TO DO: Find "Rh 4.707 2.841 6.104" in the material below and restate exactly the line holding it together with every line that comes after.

EXERCISE INPUTS:
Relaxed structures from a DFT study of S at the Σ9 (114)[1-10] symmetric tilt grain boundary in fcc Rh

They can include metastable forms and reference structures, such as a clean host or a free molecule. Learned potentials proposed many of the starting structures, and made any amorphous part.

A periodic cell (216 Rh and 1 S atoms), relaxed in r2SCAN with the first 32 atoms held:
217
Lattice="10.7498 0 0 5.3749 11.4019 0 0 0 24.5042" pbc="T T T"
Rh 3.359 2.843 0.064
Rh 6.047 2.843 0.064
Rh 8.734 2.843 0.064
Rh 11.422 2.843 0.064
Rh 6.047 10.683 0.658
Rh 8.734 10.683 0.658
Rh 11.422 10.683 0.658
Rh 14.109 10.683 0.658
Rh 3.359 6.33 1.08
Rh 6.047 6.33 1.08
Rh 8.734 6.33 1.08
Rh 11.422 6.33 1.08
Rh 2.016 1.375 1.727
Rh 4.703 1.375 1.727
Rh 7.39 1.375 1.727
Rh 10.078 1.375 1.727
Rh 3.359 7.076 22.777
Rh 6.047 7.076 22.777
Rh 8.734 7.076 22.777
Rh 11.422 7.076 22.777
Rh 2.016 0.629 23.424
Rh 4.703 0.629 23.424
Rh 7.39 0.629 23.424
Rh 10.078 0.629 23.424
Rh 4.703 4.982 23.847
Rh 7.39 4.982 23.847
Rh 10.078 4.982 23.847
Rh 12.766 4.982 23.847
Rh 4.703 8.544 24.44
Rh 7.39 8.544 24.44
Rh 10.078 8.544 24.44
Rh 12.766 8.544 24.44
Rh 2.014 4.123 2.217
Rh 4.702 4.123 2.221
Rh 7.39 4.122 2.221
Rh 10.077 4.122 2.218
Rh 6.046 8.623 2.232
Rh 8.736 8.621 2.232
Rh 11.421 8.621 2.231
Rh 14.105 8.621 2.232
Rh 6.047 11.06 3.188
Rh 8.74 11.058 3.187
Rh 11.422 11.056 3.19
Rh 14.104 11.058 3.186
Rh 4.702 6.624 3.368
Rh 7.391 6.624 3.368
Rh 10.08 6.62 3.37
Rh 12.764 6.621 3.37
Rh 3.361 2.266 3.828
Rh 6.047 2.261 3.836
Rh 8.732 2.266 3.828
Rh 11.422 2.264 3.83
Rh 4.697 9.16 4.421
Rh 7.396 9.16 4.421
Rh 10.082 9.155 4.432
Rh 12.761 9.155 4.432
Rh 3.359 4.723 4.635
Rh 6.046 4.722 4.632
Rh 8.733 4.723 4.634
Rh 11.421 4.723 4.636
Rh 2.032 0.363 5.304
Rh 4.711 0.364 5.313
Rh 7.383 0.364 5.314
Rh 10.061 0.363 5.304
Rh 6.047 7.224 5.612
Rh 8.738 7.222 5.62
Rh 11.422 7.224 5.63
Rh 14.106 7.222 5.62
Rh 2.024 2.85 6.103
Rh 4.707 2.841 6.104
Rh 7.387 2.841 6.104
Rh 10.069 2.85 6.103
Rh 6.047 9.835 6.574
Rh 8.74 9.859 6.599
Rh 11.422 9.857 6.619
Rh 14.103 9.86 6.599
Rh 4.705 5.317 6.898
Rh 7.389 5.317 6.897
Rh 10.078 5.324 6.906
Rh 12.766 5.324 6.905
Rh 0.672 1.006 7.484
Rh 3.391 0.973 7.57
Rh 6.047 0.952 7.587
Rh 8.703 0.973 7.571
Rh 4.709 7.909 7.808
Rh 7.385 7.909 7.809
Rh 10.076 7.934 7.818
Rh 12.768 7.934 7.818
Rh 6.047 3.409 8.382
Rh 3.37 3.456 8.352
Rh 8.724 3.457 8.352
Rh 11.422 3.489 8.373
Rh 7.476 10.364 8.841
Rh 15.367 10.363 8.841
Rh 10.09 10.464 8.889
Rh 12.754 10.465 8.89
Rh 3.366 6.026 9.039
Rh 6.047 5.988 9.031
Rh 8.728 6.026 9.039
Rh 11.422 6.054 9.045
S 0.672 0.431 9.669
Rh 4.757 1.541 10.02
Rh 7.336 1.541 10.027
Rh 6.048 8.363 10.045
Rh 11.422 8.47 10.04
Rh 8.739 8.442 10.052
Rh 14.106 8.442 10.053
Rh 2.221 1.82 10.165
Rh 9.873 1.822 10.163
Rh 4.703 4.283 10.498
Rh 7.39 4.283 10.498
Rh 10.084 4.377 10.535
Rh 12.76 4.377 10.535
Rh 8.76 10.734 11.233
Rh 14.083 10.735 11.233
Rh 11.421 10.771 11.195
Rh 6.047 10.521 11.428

SOLUTION:
Rh 4.707 2.841 6.104
Rh 7.387 2.841 6.104
Rh 10.069 2.85 6.103
Rh 6.047 9.835 6.574
Rh 8.74 9.859 6.599
Rh 11.422 9.857 6.619
Rh 14.103 9.86 6.599
Rh 4.705 5.317 6.898
Rh 7.389 5.317 6.897
Rh 10.078 5.324 6.906
Rh 12.766 5.324 6.905
Rh 0.672 1.006 7.484
Rh 3.391 0.973 7.57
Rh 6.047 0.952 7.587
Rh 8.703 0.973 7.571
Rh 4.709 7.909 7.808
Rh 7.385 7.909 7.809
Rh 10.076 7.934 7.818
Rh 12.768 7.934 7.818
Rh 6.047 3.409 8.382
Rh 3.37 3.456 8.352
Rh 8.724 3.457 8.352
Rh 11.422 3.489 8.373
Rh 7.476 10.364 8.841
Rh 15.367 10.363 8.841
Rh 10.09 10.464 8.889
Rh 12.754 10.465 8.89
Rh 3.366 6.026 9.039
Rh 6.047 5.988 9.031
Rh 8.728 6.026 9.039
Rh 11.422 6.054 9.045
S 0.672 0.431 9.669
Rh 4.757 1.541 10.02
Rh 7.336 1.541 10.027
Rh 6.048 8.363 10.045
Rh 11.422 8.47 10.04
Rh 8.739 8.442 10.052
Rh 14.106 8.442 10.053
Rh 2.221 1.82 10.165
Rh 9.873 1.822 10.163
Rh 4.703 4.283 10.498
Rh 7.39 4.283 10.498
Rh 10.084 4.377 10.535
Rh 12.76 4.377 10.535
Rh 8.76 10.734 11.233
Rh 14.083 10.735 11.233
Rh 11.421 10.771 11.195
Rh 6.047 10.521 11.428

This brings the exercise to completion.